• _What you need to do_
Copy the data below in full, exactly as it appears.

• _Provided data_
First-principles data

r2SCAN meta-GGA gives V$_{12}$PtSn$_3$ (Pmmm, No. 47) a total magnetic moment per atom of 0.00 μB/atom.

ωB97M(2)//PBE0-D3(BJ) gives the gas-phase reaction Se(OtBu)2 → Se(OH)(OtBu) + Me2C=CH2 (remark: not checked against measurements) a one-step enthalpy of the transition state relative to the reactants at 298 K of 224.2 kJ/mol.
CCSD(T)//PBE0-D3(BJ) gives the gas-phase reaction GaH2(SMe) → GaH + MeSH (remark: not checked against measurements) a one-step enthalpy of the transition state relative to the reactants at 298 K of 220.0 kJ/mol.
CCSD(T)//ωB97X-D3(BJ) gives the gas-phase protolysis NbF5 + H2O2 → Nb(OOH)F4 + HF (remark: the same calculation in ωB97M-V missed its lab check on activation energies; its basis overbinds saddles with such heavy atoms, so the barrier is probably too low) an activation enthalpy at 298 K relative to the separated reactants on the singlet surface of 15.2 kJ/mol.
PBE0-D3(BJ) predicts that the gas-phase reaction Bi(NiPr2)3 → Bi(NHiPr)(NiPr2)2 + propene (remark: not checked against measurements) has a one-step enthalpy of the transition state relative to the reactants at 298 K of 229.0 kJ/mol and a one-step entropy change on activation at 298 K and 1 bar of 2 J/(mol K).
PW6B95-D3(BJ)//ωB97X-D3(BJ) gives the bimolecular gas-phase abstraction step CH3 + Ga(CH3)3 → CH4 + Ga(CH2)(CH3)2 (remark: the same calculation in ωB97M-V missed its lab check on activation energies) an activation enthalpy at 298 K relative to the separated reactants on the doublet surface of 37.5 kJ/mol.
r2SCAN-D4//PBE0-D3(BJ) predicts that the gas-phase reaction SeEt2 + H2O → SeEt(OH) + C2H6 (remark: not checked against measurements; the barrier from the reactants' complex may be much higher) has a single-step enthalpy of the transition state relative to separated reactants at 298 K of 319.5 kJ/mol.
ωB97M(2)//PBE0-D3(BJ) predicts that the gas-phase reaction Al(N(CH3)2)2Cl → AlH(N(CH3)2)Cl + CH3NCH2 (remark: the same calculation in ωB97M-V missed its lab check on main-group barriers) has an Eyring activation enthalpy at 298 K (single step) of 180.2 kJ/mol.
PBE0-D3(BJ) predicts that the gas-phase reaction InCl2(NEt2) → InCl2(NHEt) + C2H4 (remark: not checked against measurements) has a one-step enthalpy of the transition state relative to the reactants at 298 K of 252.6 kJ/mol and a one-step entropy change on activation at 298 K and 1 bar of 3 J/(mol K).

• _Exercise output_
First-principles data

r2SCAN meta-GGA gives V$_{12}$PtSn$_3$ (Pmmm, No. 47) a total magnetic moment per atom of 0.00 μB/atom.

ωB97M(2)//PBE0-D3(BJ) gives the gas-phase reaction Se(OtBu)2 → Se(OH)(OtBu) + Me2C=CH2 (remark: not checked against measurements) a one-step enthalpy of the transition state relative to the reactants at 298 K of 224.2 kJ/mol.
CCSD(T)//PBE0-D3(BJ) gives the gas-phase reaction GaH2(SMe) → GaH + MeSH (remark: not checked against measurements) a one-step enthalpy of the transition state relative to the reactants at 298 K of 220.0 kJ/mol.
CCSD(T)//ωB97X-D3(BJ) gives the gas-phase protolysis NbF5 + H2O2 → Nb(OOH)F4 + HF (remark: the same calculation in ωB97M-V missed its lab check on activation energies; its basis overbinds saddles with such heavy atoms, so the barrier is probably too low) an activation enthalpy at 298 K relative to the separated reactants on the singlet surface of 15.2 kJ/mol.
PBE0-D3(BJ) predicts that the gas-phase reaction Bi(NiPr2)3 → Bi(NHiPr)(NiPr2)2 + propene (remark: not checked against measurements) has a one-step enthalpy of the transition state relative to the reactants at 298 K of 229.0 kJ/mol and a one-step entropy change on activation at 298 K and 1 bar of 2 J/(mol K).
PW6B95-D3(BJ)//ωB97X-D3(BJ) gives the bimolecular gas-phase abstraction step CH3 + Ga(CH3)3 → CH4 + Ga(CH2)(CH3)2 (remark: the same calculation in ωB97M-V missed its lab check on activation energies) an activation enthalpy at 298 K relative to the separated reactants on the doublet surface of 37.5 kJ/mol.
r2SCAN-D4//PBE0-D3(BJ) predicts that the gas-phase reaction SeEt2 + H2O → SeEt(OH) + C2H6 (remark: not checked against measurements; the barrier from the reactants' complex may be much higher) has a single-step enthalpy of the transition state relative to separated reactants at 298 K of 319.5 kJ/mol.
ωB97M(2)//PBE0-D3(BJ) predicts that the gas-phase reaction Al(N(CH3)2)2Cl → AlH(N(CH3)2)Cl + CH3NCH2 (remark: the same calculation in ωB97M-V missed its lab check on main-group barriers) has an Eyring activation enthalpy at 298 K (single step) of 180.2 kJ/mol.
PBE0-D3(BJ) predicts that the gas-phase reaction InCl2(NEt2) → InCl2(NHEt) + C2H4 (remark: not checked against measurements) has a one-step enthalpy of the transition state relative to the reactants at 298 K of 252.6 kJ/mol and a one-step entropy change on activation at 298 K and 1 bar of 3 J/(mol K).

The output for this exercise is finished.